-- Your goal --
Give back, unchanged, each line from the one containing "ZnSnP0.18As1.82 | 2.84, 63" through the last line of the entries below.

Items from a data source

Machine-learning estimates for real and hypothetical materials (not first-principles results)

We ran ML-DFT (r2SCAN) on GeSb2O7 (space group Pnma) and found that its estimated band gap Eg is 1.53 eV.
We ran ML-DFT (r2SCAN) on amorphous Mo47Mg30B23 oxynitride with 8% N (remark: a learned potential made the glass) and found that its static relative permittivity εr is 10.7.
When Ba₅Sc₅Ag₂ (space group P4/n) is calculated with ML-DFT (r2SCAN), the estimated band gap Eg is 0.00 eV.
When Na2CuO2 (space group P63mc) is calculated with ML-r²SCAN+U, the bulk modulus is 65 GPa.
We ran ML-DFT (r2SCAN) on AgTiNbO₅ (space group P1̄) and found that its mean linear CTE at 300 K is 6.5 ×10⁻⁶ K⁻¹.
When the (0001) surface of Ti3ZnCN (space group P-3m1) is calculated with ML-RPBE, the RPBE ΔE_ads(*H) is -1.15 eV.
We ran ML-r²SCAN+rVV10 on the LaOI homobilayer (remark: this method failed a lab check) and found that its interfacial work of separation is 0.257 J/m^2.
When the Ge₀.₆₂₅Si₀.₃₇₅–Ge₀.₈₇₅Si₀.₁₂₅ heterointerface on a (001) Si₀.₇₅Ge₀.₂₅ substrate is calculated with ML-HSE06 with spin–orbit coupling (remark: this method failed a lab check), the valence band discontinuity ΔEv (positive if higher in Si₀.₃₇₅Ge₀.₆₂₅) is -0.27 eV.
When Cd2InTaN4 (space group Pmn21) (at 300 K) is calculated with ML-DFT (r2SCAN), the κL (isotopically pure) is 22.9 W/(m·K).
We ran ML-DFT (r2SCAN) on Si and Hf on each other's sites in Ba2HfSi2O8 (space group P4bm) (charge: 0) and found that its antisite pair formation energy (nearby sites) is 3.11 eV.
When In0.5625Ga0.4375As/In0.8125Al0.1875As0.25P0.75 on InP(110) is calculated with ML-HSE06 with spin–orbit coupling (remark: this method failed a lab check), the conduction band discontinuity ΔEc (positive if higher in In₀.₈₁₂₅Al₀.₁₈₇₅As₀.₂₅P₀.₇₅) is 0.41 eV.
When a-Si₂₄N₁₁O₂₅H₄₀ (mass density 3.035 g cm⁻³) is calculated with ML-r²SCAN+rVV10 (remark: a learned potential made the glass), the energy of formation ΔEf is -0.87 eV per atom.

Estimates, from a fitted model

# ML-estimated thermal conductivity [W/(m K)]; ML-estimated compression modulus [GPa]
InSnS4Au | 1.21, 50.1
K0.95Cs0.05Br | 2.62, 14.9
Cr2Zr2O7 | 4.42, 205
CuGa0.71In0.29Se2 | 3.32, 63
Na2Rb2P2O7 | 1.08, 40.2
AlTmSbP | 3.75, 73
BiTb2I3O12 | 0.96, 67
V4SiTe4 | 1.78, 44.9
ZnSnP0.18As1.82 | 2.84, 63
trigonal V2CuBaK2O8 (P-3m1, trigonal) | 1.55, 53
P4/nmm BaSrBiS3Cl | 0.67, 37.6
LaCl2 | 3.23, 36.0
Ag3As0.21Sb0.79S3 | 0.274, 28.3
Sr2CaSb2 | 1.67, 32.6
ZnSiAs1.8P0.2 | 8.8, 77
BaBr3Rb | 0.74, 17.2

-- The completed task --
ZnSnP0.18As1.82 | 2.84, 63
trigonal V2CuBaK2O8 (P-3m1, trigonal) | 1.55, 53
P4/nmm BaSrBiS3Cl | 0.67, 37.6
LaCl2 | 3.23, 36.0
Ag3As0.21Sb0.79S3 | 0.274, 28.3
Sr2CaSb2 | 1.67, 32.6
ZnSiAs1.8P0.2 | 8.8, 77
BaBr3Rb | 0.74, 17.2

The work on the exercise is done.